* _TASK OBJECTIVE_: Report every line of the records that includes the word "theory".

[Saved entries]
□ □ □ □ □ □ □

Simulation summary

AlCTa2 MAX phase
functional: DFT (r2SCAN)
volume per atom: 14.3 Å³ per atom

rhombohedral As4BrCa2Pr3 (R-3m), temperature: 300
functional: r2SCAN+rVV10
remark: without scattering by electrons
r2SCAN-BTE phonon thermal conductivity at room temperature, maximised over all directions: 3.87 W/m-K
isotopically pure average lattice thermal conductivity at room temperature (r2SCAN, BTE): 3.00 W/m-K
r2SCAN-BTE κl ∥ a at room temperature: 3.87 W/m-K
lattice thermal conductivity along the b axis at room temperature (BTE, r2SCAN): 3.87 W/m-K
κL along c at room temperature (r2SCAN-BTE): 1.20 W/m-K

Pt2ZrO4 (I41/a), (112) surface
functional: DFT (r2SCAN)
surface energy σ: 1.11 J/m2

MnFeB6 (Cm)
functional: DFT (r2SCAN)
volume per atom: 7.4 Å³ per atom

Simulation summary

| crystal | space group | case | theory | remark | result |
|---|---|---|---|---|---|
| Si-I | - | substitutional nitrogen atom adjacent to a substitutional boron atom, -1 charge state, S = 1/2, near-C3v symmetry | r2SCAN on HSE06 geometries | sensitive to the k-mesh | net unpaired spin on all boron atoms combined 0.40 electrons; net unpaired spin on all nitrogen atoms combined 0.03 electrons; net unpaired spin on all silicon atoms combined 0.57 electrons |
| reaction of adsorbed Al(CH₃)₃ with adsorbed MoCl₄ to form adsorbed Al(CH₃)₃Cl and MoCl₃ on Mo(110) | - | - | optB88-vdW//rev-vdW-DF2 | this method puts whole depositions too far uphill; a pose with a barely broken bond is lower | energy change of the surface reaction, each species adsorbed on its own 1.27 eV |
| (101) face of α-cristobalite (SiO₂) bearing 4.9 NH₂ groups per square nanometer | - | reaction N-H* + MoCl5 → N-MoCl4* + HCl, supercell area 1.63 nm², p_gas = 10 Pa | transition-state theory on rev-vdW-DF2//r2SCAN+rVV10 | this method missed its lab check on sticking probabilities; the adsorbed by-product has given its proton to another atom; the slab has a lower form; the surface is metastable, as it has a lower form | log10 kr (reverse reaction, kr in s⁻¹) at 250 °C 10.6 |
| monoclinic HfO₂ | P2₁/c | oxygen-site vacancy, charge +1, spin 1/2, on the O site with 3 Hf at a mean 2.08 Å, about C1 symmetry, nucleus: O with 3 Hf at 2.05 to 2.11 Å, 3.65 Å from the atom with the most spin | r2SCAN on HSE06 geometries | in a test radical the isotropic part was over 25% off the all-electron value | isotropic part of the ¹⁷O hyperfine tensor -12.0 MHz; ¹⁷O dipolar hyperfine coupling T (A∥ = a_iso + 2T) -3.36 MHz |
| amorphous InGaZnO4 (cooled at 270 K/ps) | - | Ga atom (with a share of the trapped electrons; neighbours O at 1.88, 1.88 and 1.93 Å; nearest metal In at 2.64 Å; 2.56 Å from the defect) at interstitial H (charge -1; as a hydroxyl; nearest metals Zn at 2.4 Å, Zn at 2.4 Å, In at 2.5 Å, Ga at 2.6 Å and In at 2.6 Å) | HSE06 on r2SCAN geometries | such values missed their lab check; a learned potential made the glass; metals trap two of the electrons, and in HSE06 such forms are almost never as stable as charge +1; the sign means little, as η is near 1 | nuclear quadrupole coupling constant C_Q of ⁷¹Ga 9.0 MHz; asymmetry parameter of the nuclear quadrupole interaction 0.76 |
| surface-bound C₂H₅ on PtSi (011) in the b < a < c axis setting, Si-terminated | - | - | RPBE//rev-vdW-DF2 | the same calculation in rev-vdW-DF2 missed its lab check | E_form using CH₄ gas and H₂ gas as references 0.64 eV |
| a-InGaZnO (In:Ga:Zn = 5:1:6) | - | In atom (bonded to 6 O; 2.65 Å from the defect) at interstitial H (charge -1; as H on metal; nearest metals Zn at 1.7 Å, Zn at 1.8 Å, In at 2.6 Å, In at 2.9 Å and Ga at 3.0 Å) | LAK on r2SCAN geometries | such values missed their lab check, which had only other elements; a learned potential made the glass; usually not the lowest form at this charge | C_Q(¹¹⁵In) 268 MHz |
| 4H-SiC | P63mc | Ta on C's site, 4H polytype, quasi-cubic (k) C site, charge +1, Ta relaxed off the site, no free-carrier scattering, averaged over directions | HSE06 (partly with r2SCAN force constants) + T-matrix and Boltzmann transport | the same calculation in r2SCAN missed its lab check on dopants that give free carriers; the defect's scattering is probably a little low; rough, as it's largely extrapolated to long waves; from a small supercell, whose images affect the defect strongly | κph (T = 300 K, n_def = 1 × 10²¹ cm⁻³) 30.8 W m⁻¹ K⁻¹ |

□ □ □ □ □ □ □

* _ANSWER SECTION_:
| crystal | space group | case | theory | remark | result |
| (101) face of α-cristobalite (SiO₂) bearing 4.9 NH₂ groups per square nanometer | - | reaction N-H* + MoCl5 → N-MoCl4* + HCl, supercell area 1.63 nm², p_gas = 10 Pa | transition-state theory on rev-vdW-DF2//r2SCAN+rVV10 | this method missed its lab check on sticking probabilities; the adsorbed by-product has given its proton to another atom; the slab has a lower form; the surface is metastable, as it has a lower form | log10 kr (reverse reaction, kr in s⁻¹) at 250 °C 10.6 |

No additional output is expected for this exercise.